Could you write out the opening lines of the data, word for word, stopping after the line that contains "Se 2.048 15.871 7.777"?

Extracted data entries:
----
Relaxed surfaces of Nd5NSe4 (C2/m)

Miller indices refer to the conventional cell with roughly a = 7.1 Å, b = 20.1 Å, c = 7.1 Å, beta = 109.0°. A slab's termination, or an adsorbate's site, needn't be the most stable one. Unless it was free, the lattice is the bulk crystal's, which may come from another functional.

A (10-1) slab (8 N, 40 Nd and 32 Se atoms), relaxed in PBEsol:
80
Lattice="8.2251 0 0 0 20.0788 0 0 0 24.7325" pbc="T T F"
Se 2.023 0 7.643
Se 6.164 0 7.617
Se 6.155 4.145 7.69
Se 6.155 15.934 7.69
Se 2.048 4.208 7.777
Se 2.048 15.871 7.777
Nd 4.079 2.09 8.031
Nd 4.079 17.988 8.031
Se 2.055 8.184 8.132
Se 2.055 11.895 8.132
Nd 8.22 2.063 8.266
Nd 8.009 6.332 8.281
Nd 4.361 6.399 8.269
Nd 4.361 13.68 8.269
Nd 8.009 13.746 8.281
Nd 8.22 18.016 8.266
N 6.143 8.145 8.437
Nd 4.46 10.039 8.415
Nd 7.839 10.039 8.397
N 6.143 11.934 8.437
Nd 6.503 0 10.643
Nd 1.703 0 10.673
N 8.217 1.998 10.735
Nd 1.82 3.751 10.738
Nd 6.357 3.802 10.725
Nd 1.82 16.328 10.738
Nd 6.357 16.277 10.725
N 8.217 18.081 10.735
Se 4.108 1.877 10.81
Se 4.108 18.202 10.81
Se 4.089 5.879 11.041
Nd 6.166 8.015 10.951
Nd 6.166 12.064 10.951
Se 4.089 14.2 11.041
Se 0.027 6.004 11.074
Se 0.027 14.075 11.074
Se 0.026 10.039 11.177
Se 4.122 10.039 11.211
Nd 2.089 8.039 11.43
Nd 2.089 12.04 11.43
Nd 8.193 2.001 13.302
Nd 8.193 18.078 13.302
Se 6.161 0 13.521
Se 2.031 0 13.556
Se 2.031 4.035 13.658
Se 6.194 4.16 13.691
Se 6.194 15.919 13.691
Se 2.031 16.043 13.658
Nd 4.117 2.024 13.782
Nd 4.117 18.055 13.782
Se 6.175 8.162 13.923
Se 6.175 11.916 13.923
Nd 3.925 6.237 14.007
Nd 0.238 6.289 13.995
N 2.066 8.042 13.997
N 2.066 12.037 13.997
Nd 0.238 13.79 13.995
Nd 3.925 13.841 14.007
Nd 0.355 10.039 14.059
Nd 3.779 10.039 14.089
Nd 2.444 0 16.335
Nd 5.823 0 16.317
N 4.14 1.895 16.295
N 4.14 18.184 16.295
Nd 5.922 3.641 16.463
Nd 2.273 3.707 16.451
Nd 2.063 7.976 16.467
Nd 2.063 12.103 16.467
Nd 2.273 16.372 16.451
Nd 5.922 16.438 16.463
Se 0.002 1.855 16.6
Se 0.002 18.224 16.6
Nd 6.204 7.949 16.701
Nd 6.204 12.13 16.701
Se 0.01 5.832 16.955
Se 4.128 5.895 17.042
Se 0.01 14.247 16.955
Se 4.128 14.184 17.042
Se 0.035 10.039 17.09
Se 4.118 10.039 17.116

A (151) slab (8 N, 40 Nd and 32 Se atoms), relaxed in PBEsol:
80
Lattice="11.5249 0 0 2.886 14.37 0 0 0 24.8066" pbc="T T F"
Se 5.753 1.781 7.762
Se 11.534 1.791 7.752
Se 2.895 4.588 7.845
Se 11.488 7.541 7.775
Se 2.897 10.418 7.842
Se 8.628 10.365 7.892
Se 5.772 7.578 8.059
Se 11.527 13.349 8.09
Nd 8.635 2.074 8.234
Nd 11.204 4.663 8.209
Nd 2.847 7.475 8.248
Nd 3.206 13.308 8.212
Nd 8.331 13.295 8.222
Nd 6.06 4.647 8.268
Nd 8.648 7.222 8.299
Nd 5.771 10.756 8.276
Nd 2.89 1.589 8.417
N 8.65 4.594 8.375
N 5.78 13.169 8.38
Nd 11.522 10.457 8.51
Nd 5.506 1.752 10.819
Nd 11.804 1.777 10.813
Nd 2.881 4.249 10.828
Nd 8.634 4.614 10.848
Nd 5.769 13.539 10.821
N 2.873 1.725 10.89
Nd 11.523 7.824 10.852
Nd 2.586 10.334 10.901
Nd 8.931 10.375 10.926
Se 8.664 1.65 11.01
Se 11.543 4.736 10.99
Se 5.757 10.446 11.045
N 11.521 10.439 10.955
Se 2.886 13.237 10.99
Se 8.659 13.252 11.011
Se 5.739 4.631 11.063
Se 2.885 7.365 11.05
Se 8.654 7.505 11.098
Nd 11.538 12.997 11.223
Nd 5.776 7.503 11.373
Nd 2.878 1.666 13.434
Nd 11.527 10.543 13.584
Se 11.526 1.665 13.708
Se 2.915 4.538 13.743
Se 5.769 1.804 13.756
Se 8.636 4.434 13.817
Se 11.515 7.519 13.797
Se 2.881 10.288 13.795
Se 8.655 10.303 13.817
Se 5.783 13.094 13.762
N 5.781 7.444 13.916
N 11.544 13.1 13.852
Nd 8.955 13.205 13.905
Nd 14.134 13.164 13.881
Nd 8.656 1.345 13.955
Nd 11.545 4.555 13.959
Nd 5.773 4.92 13.979
Nd 3.148 7.417 13.988
Nd 8.375 7.392 13.994
Nd 5.771 10 13.986
Nd 11.544 13.082 16.297
N 11.529 4.575 16.432
Nd 5.764 7.581 16.39
N 5.76 10.371 16.427
Nd 11.531 1.948 16.507
Nd 2.594 4.522 16.539
Nd 5.769 12.783 16.53
Nd 5.807 1.694 16.559
Nd 8.975 4.507 16.598
Nd 11.544 7.095 16.573
Nd 3.209 10.244 16.585
Nd 8.335 10.232 16.595
Se 2.882 1.591 16.747
Se 11.538 10.191 16.717
Se 2.912 13.174 16.915
Se 8.691 1.629 17.031
Se 5.759 4.582 16.961
Se 2.902 7.388 17.045
Se 8.643 13.121 16.964
Se 8.645 7.379 17.054

A (11-1) slab (8 N, 40 Nd and 32 Se atoms), relaxed in PBEsol:
80
Lattice="10.6454 0 0 3.1796 16.14 0 0 0 26.6121" pbc="T T F"
Nd 0.787 1.446 7.971
Nd 3.354 14.495 8.003
Se 2.665 3.561 8.261
Se 4.269 11.823 8.278
N 5.238 15.755 8.647
Nd 4.79 5.51 8.903
Nd 5.514 9.244 8.917
Nd 4.032 1.072 9.043
N 4.03 7.6 9.006
Se 7.362 6.938 9.135
Nd 6.5 13.585 9.083
Se 9.026 14.956 9.124
Se 6.492 2.926 9.211
Se 8.059 10.978 9.267
Nd 8.012 0.541 9.925
Nd 9.495 8.613 10.164
Nd 8.66 4.617 10.372
Se 11.079 6.184 10.37
Se 11.859 10.256 10.388
Nd 10.23 12.61 10.404
Se 10.273 2.221 10.473
Se 12.649 14.231 10.499
Nd 2.77 7.86 10.855
Nd 4.36 15.934 11.081
Nd 1.81 3.815 11.37
Nd 3.393 11.876 11.393
Se 4.213 5.437 11.671
Se 5.136 9.483 11.725
Se 3.56 1.428 11.775
Se 5.779 13.516 11.776
Nd 6.04 3.22 12.194
Nd 6.727 6.84 12.217
Nd 7.581 11.312 12.237
Nd 8.304 14.934 12.184
Se 7.352 0.64 12.728
N 8.036 4.719 12.739
N 9.605 12.752 12.763
Se 8.865 8.742 12.894
Nd 9.541 2.678 13.294
Nd 10.204 6.056 13.278
Nd 11.146 10.693 13.334
Nd 11.809 14.071 13.318
Se 1.84 8.008 13.718
N 1.099 3.998 13.849
N 2.669 12.03 13.873
Se 3.353 16.109 13.884
Nd 2.401 1.815 14.428
Nd 3.124 5.437 14.375
Nd 3.978 9.909 14.395
Nd 4.665 13.529 14.419
Se 4.926 3.234 14.836
Se 7.145 15.321 14.837
Se 5.568 7.266 14.887
Se 6.492 11.312 14.941
Nd 7.312 4.873 15.219
Nd 8.895 12.935 15.242
Nd 6.345 0.815 15.531
Nd 7.935 8.889 15.757
Se 8.702 2.518 16.114
Se 11.077 14.529 16.139
Nd 11.12 4.14 16.208
Se 9.492 6.494 16.224
Se 10.271 10.566 16.242
Nd 12.69 12.132 16.24
Nd 11.855 8.136 16.448
Nd 10.159 0.068 16.687
Se 2.646 5.772 17.345
Se 4.213 13.823 17.401
Se 1.678 1.793 17.488
Nd 4.205 3.164 17.529
Se 3.343 9.811 17.477
N 6.675 9.149 17.606
Nd 6.673 15.678 17.569
Nd 5.191 7.505 17.695
Nd 5.915 11.239 17.709
N 5.467 0.994 17.965
Se 6.436 4.927 18.334
Se 8.04 13.188 18.351
Nd 7.351 2.255 18.609
Nd 9.918 15.303 18.641

A (131) slab (6 N, 30 Nd and 24 Se atoms), relaxed in PBEsol:
60
Lattice="11.5249 0 0 -2.8783 11.7832 0 0 0 25.9586" pbc="T T F"
Se 5.717 1.202 7.823
Se -0.004 1.164 7.956
Nd 8.628 1.001 8.237
Nd 2.854 0.67 8.274
Se 5.746 10.044 8.6
Nd 8.818 10.238 8.999
Nd 2.668 10.284 8.957
N 0.002 10.25 9.076
Se 2.886 7.441 9.248
Se 8.614 7.377 9.207
Nd -0.018 7.823 9.57
Nd 5.762 7.343 9.943
Se -0.019 4.793 10.046
Nd 3.154 4.809 10.292
Nd 8.328 4.755 10.287
N 5.757 4.813 10.466
Nd 5.749 2.406 10.622
Se 2.887 1.975 10.796
Se 8.633 1.839 10.909
Nd 0.015 2.093 11.153
Nd -0.027 10.918 11.473
Nd 5.745 10.558 11.57
Se 2.889 11.109 11.595
Se 8.605 10.997 11.67
Nd 8.389 8.147 12.228
N 5.746 8.11 12.307
Nd 3.126 8.195 12.28
Se 0.01 8.103 12.375
Nd 5.766 5.616 12.857
Se 2.886 5.383 12.979
Se 8.648 5.383 12.979
Nd 0.006 5.149 13.101
Se 5.762 2.662 13.583
Nd 2.646 2.57 13.679
Nd 8.908 2.618 13.73
N 0.026 2.655 13.652
Se 5.813 11.551 14.288
Nd 0.027 0.207 14.389
Se 0.005 11.44 14.363
Nd 2.921 11.63 14.486
Nd 5.757 8.672 14.806
Se 8.664 8.926 15.049
Se 2.885 8.79 15.163
Nd 0.023 8.359 15.336
N 0.015 5.952 15.492
Nd 2.618 5.956 15.666
Nd 8.969 6.01 15.672
Se 5.792 5.972 15.913
Nd 0.01 3.422 16.015
Nd 5.79 2.943 16.388
Se 2.886 3.324 16.711
Se 8.683 3.388 16.752
N 5.77 0.515 16.882
Nd 3.104 0.481 17.002
Nd 8.479 0.527 16.96
Se 0.026 0.721 17.359
Nd 8.669 9.764 17.721
Nd 2.918 10.095 17.684
Se 5.776 9.601 18.002
Se 0.055 9.563 18.135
----
**Answer:**
Relaxed surfaces of Nd5NSe4 (C2/m)

Miller indices refer to the conventional cell with roughly a = 7.1 Å, b = 20.1 Å, c = 7.1 Å, beta = 109.0°. A slab's termination, or an adsorbate's site, needn't be the most stable one. Unless it was free, the lattice is the bulk crystal's, which may come from another functional.

A (10-1) slab (8 N, 40 Nd and 32 Se atoms), relaxed in PBEsol:
80
Lattice="8.2251 0 0 0 20.0788 0 0 0 24.7325" pbc="T T F"
Se 2.023 0 7.643
Se 6.164 0 7.617
Se 6.155 4.145 7.69
Se 6.155 15.934 7.69
Se 2.048 4.208 7.777
Se 2.048 15.871 7.777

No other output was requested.